- WHAT YOU SHOULD DO -
Beginning with the line that holds "Q: What does HSE06 give for a" in the data below, give again every line through the one that holds "A: The formation energy is 2.21 eV.", exactly as written.

═════ RECORDS FOR THE TASK

Calculated properties

Q: What does TM give for neutral antisite zirconium on the tin sublattice (Zr_Sn) in hexagonal Zr6CoSn2 [P-62m] (relative to the pure elements, supercell of 27 atoms) (remark: doubtful: it includes the strain energy of another functional's geometry)?
A: The formation energy is 2.13 eV.

Q: What does vdW-DF-cx give for a neutral nitrogen interstitial (N_i) in tetragonal ZrTiSi [P4/nmm] (relative to the pure elements, supercell of 24 atoms) (remark: doubtful: it includes the strain energy of another functional's geometry)?
A: The formation energy is -3.22 eV.

Task: estimate the r2SCAN result for a neutral fluorine vacancy (V_F) in rhombohedral TlGaF6 [R-3] (relative to the pure elements, supercell of 32 atoms).
Answer: formation energy 3.48 eV

Task: estimate the r2SCAN result for a neutral Ru vacancy in Nb2RuIr9 [P4/mmm] (48-atom cell, from the pure elements) (remark: doubtful).
Answer: formation energy 1.06 eV

Task: estimate the r2SCAN+SOC result for a neutral silicon vacancy (V_Si) in trigonal SrMgPt2Si2 [P-3m1] (relative to the pure elements, supercell of 54 atoms) (remark: doubtful: it includes the strain energy of another functional's geometry).
Answer: formation energy 1.56 eV

Q: What does r2SCAN give for a neutral chromium vacancy (V_Cr) in cubic Cr2Ir [Fd-3m] (24-site supercell, μ_Ir at the Ir-rich limit)?
A: The formation energy is 0.96 eV.

Q: What does r2SCAN give for a neutral lanthanum vacancy (V_La) in orthorhombic LaGe5 [Immm] (24-site supercell, μ_Ge at the Ge-rich limit)?
A: The formation energy is 2.94 eV.

Q: What does mBEEF give for a neutral niobium vacancy (V_Nb) in trigonal NbWTe4 [P-3m1] (relative to the pure elements, supercell of 48 atoms) (remark: doubtful: it includes the strain energy of another functional's geometry)?
A: The formation energy is 2.60 eV.

Q: What does MACE-MPA-0 (machine-learned potential) give for a neutral sulfur vacancy (V_S) (site 1 of 3) in monoclinic Ge8S3Se4Te [Cm] (relative to the pure elements, supercell of 48 atoms)?
A: The formation energy is 1.38 eV.

Q: What does r2SCAN-L give for a neutral carbon interstitial (C_i) in trigonal K3HfTa2O9 [P-3m1] (relative to the pure elements, supercell of 45 atoms) (remark: doubtful: it includes the strain energy of another functional's geometry)?
A: The formation energy is 0.68 eV.

Q: What does MACE-MPA-0 (machine-learned potential) give for neutral antisite aluminum on the gallium sublattice (Al_Ga) (4-fold site) in tetragonal Ca2ZnGa3Al4 [P-4m2] (relative to the pure elements, supercell of 30 atoms)?
A: The formation energy is 0.19 eV.

Task: estimate the PET-OMAD-S (machine-learned potential) result for a neutral selenium vacancy (V_Se) (site 1 of 4) in monoclinic Zn2SSe [Cm] (relative to the pure elements, supercell of 32 atoms).
Answer: formation energy 3.18 eV

Q: What does r2SCAN+D3(BJ) give for a neutral zirconium vacancy (V_Zr) (site 1 of 2) in monoclinic zirconium disulphide [C2/m] (36-site supercell, μ_S at the S-rich limit)?
A: The formation energy is 3.22 eV.

Q: What does HSE06 give for neutral antisite copper on the platinum sublattice (Cu_Pt) in orthorhombic Rh2PtCuAl8 [C222] (relative to the pure elements, supercell of 48 atoms) (remark: doubtful: it includes the strain energy of another functional's geometry)?
A: The formation energy is 1.89 eV.

Task: estimate the HSE06 result for a neutral silver vacancy (V_Ag) (site 3 of 3) in orthorhombic Au4Ag3Bi [Pmma] (relative to the pure elements, supercell of 32 atoms) (remark: doubtful: it includes the strain energy of another functional's geometry).
Answer: formation energy 0.47 eV

Q: What does HSE06 give for a neutral Zn-on-Hf antisite in Hf2CuZn6 [P-3m1] (27-atom cell, from the pure elements) (remark: doubtful: it includes the strain energy of another functional's geometry)?
A: The formation energy is 1.01 eV.

Q: What does LDA give for a neutral lead vacancy (V_Pb) in trigonal Pb2CdSe2Te [P-3m1] (relative to the pure elements, supercell of 24 atoms) (remark: doubtful: it includes the strain energy of another functional's geometry)?
A: The formation energy is 2.21 eV.

Task: estimate the r2SCAN result for a neutral hafnium vacancy (V_Hf) in hexagonal HfZrSbAs [P-6m2] (relative to the pure elements, supercell of 32 atoms).
Answer: formation energy 2.20 eV

Task: estimate the BEEF-vdW result for a neutral tin vacancy (V_Sn) (next to 6 Te) in trigonal Sn2AsTe [P-3m1] (relative to the pure elements, supercell of 36 atoms) (remark: doubtful: it includes the strain energy of another functional's geometry).
Answer: formation energy 0.17 eV

Task: estimate the PBEsol result for a neutral Hf vacancy in Hf6N2O [P-31m] (27-atom cell, from the pure elements).
Answer: formation energy 3.61 eV

Q: What does PET-OMat-S (machine-learned potential) give for neutral antisite chromium on the hafnium sublattice (Cr_Hf) in tetragonal HfCrAl6 [P4/mmm] (relative to the pure elements, supercell of 32 atoms)?
A: The formation energy is 1.11 eV.

Q: What does PBEsol give for a neutral selenium vacancy (V_Se) (next to 3 Cd and 1 Hg) in monoclinic Cd3HgSe2Te2 [Pm] (relative to the pure elements, supercell of 32 atoms)?
A: The formation energy is 2.05 eV.

Q: What does r2SCAN give for a neutral Ir vacancy (site 1 of 2) in Ir2Ni [Pnma] (24-atom cell, Ir-rich)?
A: The formation energy is 1.53 eV.

Task: estimate the HSE06 result for a neutral In-on-Sn antisite in Mg9InSn2 [P4/mmm] (24-atom cell, from the pure elements) (remark: doubtful: it includes the strain energy of another functional's geometry).
Answer: formation energy 0.22 eV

══════════

- OUTPUT OF THE TASK -
Q: What does HSE06 give for a neutral Zn-on-Hf antisite in Hf2CuZn6 [P-3m1] (27-atom cell, from the pure elements) (remark: doubtful: it includes the strain energy of another functional's geometry)?
A: The formation energy is 1.01 eV.

Q: What does LDA give for a neutral lead vacancy (V_Pb) in trigonal Pb2CdSe2Te [P-3m1] (relative to the pure elements, supercell of 24 atoms) (remark: doubtful: it includes the strain energy of another functional's geometry)?
A: The formation energy is 2.21 eV.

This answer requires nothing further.